§ **TASK OBJECTIVE**
Please print only the top portion of the entries below, ending with the line that contains "C 4.614 4.439 4.41", exactly as written.
[Opening EXCERPTED DATA section]
They can include metastable forms, forms that only their symmetry keeps from distorting, and reference structures, such as a clean host or a free molecule. Many lattices were held, and may come from another functional. Learned potentials proposed many of the starting structures, and made any amorphous part.

A periodic cell with the fault and a point defect at one site (144 C, 1 H and 144 Si atoms, charge +1), relaxed in r2SCAN:
289
Lattice="9.2277 -5.3276 0 0 10.6552 0 0 0 30.1986" pbc="T T T"
Si 4.614 -2.664 0.009
Si 7.69 -2.664 0.009
Si 0.001 -0.001 0.009
Si 3.076 -0.001 0.009
Si 6.152 -0.001 0.01
Si 1.539 2.663 0.009
Si 4.614 2.663 0.009
Si 7.69 2.663 0.01
Si 0.001 5.327 0.01
Si 3.077 5.327 0.009
Si 6.152 5.327 0.009
Si 1.538 7.991 0.009
C 4.614 -2.664 1.9
C 7.69 -2.664 1.9
C 0 0 1.9
C 3.076 -0.001 1.9
C 6.152 -0.001 1.9
C 1.538 2.664 1.9
C 4.614 2.663 1.9
C 7.69 2.663 1.9
C 0 5.327 1.9
C 3.076 5.327 1.9
C 6.152 5.327 1.9
C 1.538 7.991 1.9
Si 6.152 -3.552 2.524
Si 1.538 -0.889 2.524
Si 4.614 -0.889 2.524
Si 7.69 -0.888 2.524
Si 0 1.776 2.524
Si 3.076 1.775 2.524
Si 6.152 1.775 2.524
Si 1.538 4.439 2.523
Si 4.614 4.439 2.523
Si 7.69 4.439 2.524
Si 0 7.103 2.524
Si 3.076 7.103 2.523
C 6.152 -3.552 4.41
C 1.538 -0.889 4.411
C 4.614 -0.889 4.411
C 7.69 -0.889 4.411
C 0 1.775 4.41
C 3.076 1.775 4.41
C 6.152 1.775 4.411
C 1.538 4.439 4.41
C 4.614 4.439 4.41
C 7.69 4.439 4.41
C 0 7.103 4.411
C 3.076 7.102 4.41
Si 7.69 -4.44 5.039
Si 6.152 -1.777 5.039
Si 1.538 0.887 5.039
Si 4.614 0.887 5.039
Si 7.69 0.887 5.039
Si 0 3.551 5.039
Si 3.076 3.551 5.039
Si 6.152 3.551 5.039
Si 1.538 6.215 5.039
Si 4.614 6.214 5.039
Si 0 8.879 5.039
Si 3.076 8.878 5.039
C 7.69 -4.441 6.934
C 3.076 -1.777 6.934
C 6.152 -1.777 6.934
C 1.538 0.887 6.934
C 4.614 0.887 6.934
C 7.69 0.887 6.934
C 0 3.551 6.934
C 3.076 3.551 6.934
C 6.152 3.551 6.934
C 1.538 6.215 6.934
C 4.614 6.215 6.933
C 0 8.878 6.934
Si 6.152 -3.553 7.553
Si 4.614 -0.889 7.553
Si 7.69 -0.889 7.553
Si 0 1.775 7.553
Si 3.076 1.775 7.553
Si 6.152 1.775 7.554
Si 1.538 4.439 7.553
Si 4.613 4.439 7.553
Si 7.69 4.439 7.553
Si 0 7.103 7.553
Si 3.076 7.102 7.553
Si 1.538 9.766 7.553
C 4.614 -0.889 9.445
C 7.689 -0.888 9.445
C 0 1.775 9.444
C 3.076 1.775 9.445
C 6.151 1.775 9.446
C 9.227 1.776 9.445
C 1.537 4.439 9.445
C 4.612 4.438 9.444
C 7.688 4.439 9.444
C 3.075 7.102 9.445
C 6.151 7.103 9.444
C 1.538 9.766 9.445
Si 7.688 -2.664 10.062
Si 3.076 -0.001 10.064
Si 6.151 -0.001 10.065
Si 9.227 0 10.063
Si 1.538 2.663 10.064
Si 4.613 2.663 10.066
Si 7.689 2.663 10.065
Si 3.075 5.326 10.066
Si 6.149 5.326 10.062
Si 1.537 7.99 10.065
Si 4.613 7.99 10.065
Si -0.001 10.654 10.062
C 7.688 -2.664 11.956
C 3.076 -0.002 11.959
C 6.151 -0.001 11.96
C 9.227 0.002 11.957
C 1.537 2.664 11.96
C 4.612 2.663 11.961
C 7.688 2.664 11.959
C 3.074 5.326 11.961
C 6.147 5.325 11.955
C 9.226 5.326 11.956
C 1.537 7.991 11.96
C 4.612 7.99 11.96
Si 6.149 -1.777 12.577
Si 9.225 -1.771 12.568
Si 1.538 0.885 12.57
Si 4.613 0.887 12.578
Si 7.688 0.888 12.577
Si 3.075 3.551 12.581
Si 6.15 3.551 12.578
Si 9.226 3.55 12.577
Si 1.537 6.216 12.578
Si 4.612 6.214 12.578
Si 7.683 6.212 12.562
Si 3.075 8.878 12.578
C 6.149 -1.777 14.472
C 9.221 -1.773 14.465
C 1.531 0.885 14.471
C 4.612 0.886 14.474
C 7.688 0.889 14.472
C 3.073 3.549 14.48
C 9.227 3.55 14.473
C 6.15 3.551 14.474
C 1.536 6.215 14.474
C 4.613 6.214 14.474
C 7.674 6.207 14.458
C 3.075 8.878 14.473
Si 9.199 -3.558 15.017
Si 4.612 -0.89 15.1
Si 7.681 -0.883 15.093
Si 3.078 1.77 15.094
Si 6.151 1.777 15.1
Si 9.226 1.774 15.1
Si 1.535 4.443 15.096
Si 4.613 4.439 15.101
Si 7.689 4.434 15.095
Si 3.076 7.101 15.099
Si 6.148 7.104 15.095
Si 1.537 9.76 15.092
H 1.041 2.242 16.831
C 6.182 -3.55 16.996
C 4.614 -0.89 16.998
C 7.667 -0.867 16.994
C 0.022 1.815 16.954
C 3.069 1.763 17.006
C 6.152 1.786 16.997
C 1.529 4.437 17.003
C 4.615 4.438 16.998
C 7.706 4.45 16.996
C 0.002 7.1 16.998
C 3.089 7.095 16.997
C 1.543 9.734 16.995
Si 6.147 -1.773 17.631
Si 4.629 0.885 17.631
Si 7.684 0.905 17.63
Si 3.083 3.556 17.639
Si 6.153 3.557 17.629
Si 1.545 6.221 17.63
Si 4.626 6.21 17.629
Si 7.684 6.198 17.648
Si -0.001 8.864 17.633
Si 3.094 8.859 17.631
Si 9.181 -1.679 17.664
Si 1.623 0.774 17.691
C 7.707 -4.435 19.511
C 6.154 -1.776 19.513
C 9.225 -1.772 19.52
C 1.542 0.878 19.53
C 4.618 0.887 19.514
C 7.692 0.889 19.513
C 3.079 3.551 19.514
C 6.157 3.553 19.511
C 1.543 6.215 19.513
C 4.622 6.215 19.511
C 0.003 8.876 19.514
C 3.081 8.875 19.514
Si 4.619 -2.667 20.15
Si 6.156 0 20.149
Si 1.544 2.669 20.148
Si 4.619 2.663 20.148
Si 3.081 5.329 20.148
Si 6.155 5.326 20.147
Si 7.687 -2.66 20.154
Si 3.094 -0.011 20.16
Si 7.691 2.663 20.15
Si 0.003 5.339 20.155
Si 1.543 7.989 20.15
Si 0.002 10.643 20.159
C 4.618 -2.665 22.029
C 7.693 -2.665 22.029
C 0.003 -0.003 22.032
C 3.08 -0.002 22.033
C 6.155 -0.002 22.029
C 1.54 2.662 22.024
C 4.618 2.663 22.027
C 7.692 2.663 22.029
C 0.003 5.328 22.031
C 3.08 5.327 22.027
C 6.158 5.328 22.026
C 1.541 7.99 22.029
Si 6.155 -3.553 22.662
Si 4.619 -0.891 22.664
Si 7.692 -0.888 22.663
Si 0.003 1.774 22.662
Si 3.08 1.776 22.661
Si 6.155 1.774 22.662
Si 1.542 4.44 22.661
Si 4.618 4.439 22.659
Si 7.692 4.437 22.664
Si 0.003 7.104 22.664
Si 3.08 7.102 22.662
Si 1.542 9.764 22.664
C 6.155 -3.553 24.541
C 1.54 -0.89 24.542
C 4.617 -0.89 24.543
C 7.692 -0.89 24.541
C 0.003 1.775 24.54
C 3.078 1.775 24.54
C 6.154 1.774 24.541
C 1.541 4.438 24.54
C 4.617 4.439 24.539
C 7.692 4.438 24.542
C 0.002 7.102 24.542
C 3.078 7.102 24.541
Si 7.693 -4.441 25.177
Si 3.078 -1.778 25.178
Si 6.155 -1.778 25.178
Si 1.541 0.886 25.177
Si 4.616 0.886 25.177
Si 7.692 0.886 25.178
Si 0.003 3.55 25.177
Si 3.079 3.551 25.176
Si 6.154 3.55 25.177
Si 1.54 6.214 25.176
Si 4.617 6.214 25.177
Si 0.002 8.878 25.179
C 7.692 -4.441 27.064
C 3.078 -1.777 27.065
C 6.154 -1.777 27.065
C 1.54 0.887 27.064
C 4.615 0.887 27.064
C 7.691 0.887 27.065
C 0.002 3.551 27.064
C 3.078 3.551 27.063
C 6.153 3.551 27.064
C 1.539 6.214 27.064
C 4.616 6.214 27.064
C 0.002 8.878 27.065
Si 6.154 -3.553 27.692
Si 1.54 -0.889 27.692
Si 4.615 -0.889 27.692
Si 7.691 -0.889 27.692
Si 0.002 1.775 27.692
Si 3.078 1.775 27.692
Si 6.153 1.775 27.692
Si 1.54 4.439 27.692
Si 4.616 4.439 27.692
Si 7.691 4.438 27.692
Si 0.001 7.102 27.692
Si 3.078 7.102 27.692
C 6.153 -3.552 29.575
C 1.539 -0.889 29.575
C 4.614 -0.888 29.575
C 7.69 -0.888 29.575
C 0.001 1.775 29.575
C 3.077 1.775 29.574
C 6.152 1.775 29.575
C 1.539 4.439 29.574
C 4.615 4.439 29.574
C 7.69 4.439 29.575
C 0 7.103 29.575
C 3.077 7.103 29.575

A periodic cell with the fault and a point defect at one site (144 C, 1 H and 144 Si atoms, charge +1), relaxed in r2SCAN:
289
Lattice="9.2277 -5.3276 0 0 10.6552 0 0 0 30.1986" pbc="T T T"
Si 4.614 -2.665 0.009
Si 7.69 -2.665 0.009
Si 0 -0.001 0.009
Si 3.076 -0.001 0.009
Si 6.152 -0.001 0.009
Si 1.538 2.663 0.009
Si 4.614 2.663 0.009
Si 7.69 2.663 0.009
Si 0 5.327 0.009
Si 3.076 5.327 0.009
Si 6.152 5.327 0.009
Si 1.538 7.99 0.009
C 7.69 -2.665 1.9
C 3.076 -0.001 1.9
C 6.152 -0.001 1.9
C 1.538 2.663 1.9
C 4.614 2.662 1.9
C 7.69 2.662 1.9
C 0 5.326 1.9
C 3.076 5.326 1.9
C 6.152 5.326 1.9
C 1.538 7.99 1.9
C 4.614 7.99 1.9
C 0 10.654 1.9
Si 4.614 -0.889 2.523
Si 7.69 -0.889 2.524
Si 0 1.775 2.523
Si 3.076 1.775 2.523
Si 6.152 1.775 2.524
Si 1.538 4.438 2.524
Si 4.614 4.438 2.524
Si 7.69 4.438 2.523
Si 0 7.102 2.523
Si 3.076 7.102 2.524
Si 6.152 7.102 2.523
Si 1.538 9.766 2.524
C 4.614 -0.889 4.41
C 7.69 -0.89 4.41
C 0.001 1.774 4.41
C 3.076 1.774 4.41
C 6.152 1.774 4.41
C 1.538 4.438 4.41
C 4.614 4.438 4.41
C 7.69 4.438 4.41
C 0 7.102 4.41
C 3.076 7.102 4.41
C 6.152 7.102 4.41
C 1.538 9.766 4.41
Si 6.152 -1.778 5.039
Si 1.539 0.887 5.039
Si 4.614 0.886 5.039
Si 7.69 0.886 5.039
Si 0.001 3.55 5.039
Si 3.077 3.55 5.039
Si 6.152 3.55 5.039
Si 1.538 6.214 5.039
Si 4.615 6.214 5.039
Si 7.69 6.214 5.039
Si 0 8.878 5.039
Si 3.076 8.878 5.039
C 7.691 -4.441 6.933
C 3.077 -1.777 6.934
C 6.153 -1.778 6.934
C 1.539 0.887 6.934
C 4.615 0.886 6.933
C 7.69 0.886 6.934
C 0.001 3.55 6.934
C 3.077 3.551 6.934
C 6.153 3.55 6.934
C 1.539 6.214 6.933
C 4.615 6.214 6.934
C 0.001 8.878 6.934
Si 4.615 -0.889 7.553
Si 7.691 -0.89 7.554
Si 0.001 1.774 7.553
Si 3.077 1.775 7.553
Si 6.153 1.774 7.553
Si 1.539 4.438 7.553
Si 4.615 4.438 7.554
Si 7.691 4.438 7.553
Si 0.001 7.102 7.553
Si 3.077 7.102 7.553
Si 6.153 7.101 7.553
Si 1.539 9.766 7.553
C 6.155 -3.554 9.444
C 1.54 -0.89 9.444
C 4.616 -0.89 9.444
C 7.691 -0.89 9.446
C 0.002 1.774 9.445
C 3.078 1.775 9.445
C 6.153 1.774 9.445
C 1.539 4.438 9.445
C 4.616 4.438 9.446
C 7.691 4.438 9.445
C 0.001 7.101 9.445
C 3.078 7.101 9.444
Si 4.617 -2.667 10.062
Si 7.692 -2.666 10.066
Si 0.002 -0.002 10.064
Si 3.078 -0.001 10.062
Si 6.153 -0.002 10.065
Si 1.54 2.663 10.064
Si 4.616 2.662 10.065
Si 7.69 2.661 10.063
Si 0.001 5.325 10.065
Si 3.078 5.326 10.065
Si 6.154 5.326 10.066
Si 1.539 7.989 10.062
C 4.619 -2.668 11.955
C 7.692 -2.666 11.962
C 0.002 -0.002 11.96
C 3.079 -0.002 11.957
C 6.154 -0.003 11.959
C 1.54 2.663 11.959
C 4.616 2.662 11.96
C 7.69 2.66 11.958
C 0.002 5.326 11.96
C 3.079 5.326 11.96
C 6.155 5.325 11.962
C 1.541 7.988 11.956
Si 7.693 -4.442 12.581
Si 3.084 -1.781 12.562
Si 6.155 -1.778 12.578
Si 1.542 0.889 12.57
Si 4.617 0.886 12.577
Si 7.691 0.885 12.578
Si 6.153 3.549 12.579
Si 0.002 3.55 12.579
Si 3.079 3.551 12.578
Si 1.541 6.212 12.577
Si 4.617 6.213 12.579
Si -0.001 8.874 12.568
C 7.695 -4.443 14.48
C 3.093 -1.786 14.458
C 6.154 -1.779 14.474
C 1.546 0.884 14.471
C 4.618 0.886 14.473
C 7.691 0.884 14.472
C 6.155 3.549 14.475
C 0.004 3.55 14.475
C 3.079 3.551 14.473
C 1.541 6.213 14.473
C 4.617 6.214 14.474
C 0.003 8.871 14.467
Si 1.56 9.748 15.017
Si 6.154 -3.553 15.102
Si 4.62 -0.888 15.095
Si 7.69 -0.891 15.1
Si 0.005 1.779 15.095
Si 3.085 1.778 15.093
Si 6.155 1.774 15.101
Si 1.542 4.438 15.101
Si 4.617 4.44 15.1
Si 7.69 4.434 15.096
Si 0.001 7.093 15.093
Si 3.079 7.098 15.095
H 0.585 -0.258 16.833
C 6.153 -3.552 16.998
C 4.595 -0.882 16.996
C 7.68 -0.895 16.997
C 9.222 1.743 16.994
C 0.015 1.774 17.006

Relaxed crystal structures

Hf10MnSb5 (I422), relaxed in r2SCAN:
{"group": "I422", "cell": {"a": 11.001, "c": 5.557}, "sites": [["Hf", "4c", 0, 0.5, 0], ["Hf", "16k", 0.076, 0.218, 0.2412], ["Mn", "2a", 0, 0, 0], ["Sb", "2b", 0, 0, 0.5], ["Sb", "8j", 0.1641, 0.6641, 0.25]]}

Hf5MnSb2 (I4/mcm), relaxed in r2SCAN:
{"group": "I4/mcm", "cell": {"a": 10.957, "c": 5.512}, "sites": [["Hf", "4b", 0, 0.5, 0.25], ["Hf", "16k", 0.0733, 0.2054, 0], ["Mn", "4a", 0, 0, 0.25], ["Sb", "8h", 0.1634, 0.6634, 0]]}

Hf6MnSb2 (P-62m), relaxed in r2SCAN:
{"group": "P-62m", "cell": {"a": 7.664, "c": 3.696}, "sites": [["Hf", "3f", 0.2417, 0, 0], ["Hf", "3g", 0.6039, 0, 0.5], ["Mn", "1b", 0, 0, 0.5], ["Sb", "2c", "1/3", "2/3", 0]]}

Hf6MnTe2 (P-62m), relaxed in r2SCAN:
{"group": "P-62m", "cell": {"a": 7.687, "c": 3.632}, "sites": [["Hf", "3f", 0.2403, 0, 0], ["Hf", "3g", 0.5986, 0, 0.5], ["Mn", "1b", 0, 0, 0.5], ["Te", "2c", "1/3", "2/3", 0]]}

Hf5MnSn3 (P63/mcm), relaxed in r2SCAN:
{"group": "P6_3/mcm", "cell": {"a": 8.588, "c": 5.767}, "sites": [["Hf", "4d", "1/3", "2/3", 0], ["Hf", "6g", 0.2499, 0, 0.25], ["Mn", "2b", 0, 0, 0], ["Sn", "6g", 0.6051, 0, 0.25]]}

Hf6MnBi2 (P-62m), relaxed in r2SCAN:
{"group": "P-62m", "cell": {"a": 7.775, "c": 3.743}, "sites": [["Hf", "3f", 0.2371, 0, 0], ["Hf", "3g", 0.6144, 0, 0.5], ["Mn", "1b", 0, 0, 0.5], ["Bi", "2c", "1/3", "2/3", 0]]}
[Closing EXCERPTED DATA section]
§ **SOLUTION FOR THIS EXERCISE**
They can include metastable forms, forms that only their symmetry keeps from distorting, and reference structures, such as a clean host or a free molecule. Many lattices were held, and may come from another functional. Learned potentials proposed many of the starting structures, and made any amorphous part.

A periodic cell with the fault and a point defect at one site (144 C, 1 H and 144 Si atoms, charge +1), relaxed in r2SCAN:
289
Lattice="9.2277 -5.3276 0 0 10.6552 0 0 0 30.1986" pbc="T T T"
Si 4.614 -2.664 0.009
Si 7.69 -2.664 0.009
Si 0.001 -0.001 0.009
Si 3.076 -0.001 0.009
Si 6.152 -0.001 0.01
Si 1.539 2.663 0.009
Si 4.614 2.663 0.009
Si 7.69 2.663 0.01
Si 0.001 5.327 0.01
Si 3.077 5.327 0.009
Si 6.152 5.327 0.009
Si 1.538 7.991 0.009
C 4.614 -2.664 1.9
C 7.69 -2.664 1.9
C 0 0 1.9
C 3.076 -0.001 1.9
C 6.152 -0.001 1.9
C 1.538 2.664 1.9
C 4.614 2.663 1.9
C 7.69 2.663 1.9
C 0 5.327 1.9
C 3.076 5.327 1.9
C 6.152 5.327 1.9
C 1.538 7.991 1.9
Si 6.152 -3.552 2.524
Si 1.538 -0.889 2.524
Si 4.614 -0.889 2.524
Si 7.69 -0.888 2.524
Si 0 1.776 2.524
Si 3.076 1.775 2.524
Si 6.152 1.775 2.524
Si 1.538 4.439 2.523
Si 4.614 4.439 2.523
Si 7.69 4.439 2.524
Si 0 7.103 2.524
Si 3.076 7.103 2.523
C 6.152 -3.552 4.41
C 1.538 -0.889 4.411
C 4.614 -0.889 4.411
C 7.69 -0.889 4.411
C 0 1.775 4.41
C 3.076 1.775 4.41
C 6.152 1.775 4.411
C 1.538 4.439 4.41
C 4.614 4.439 4.41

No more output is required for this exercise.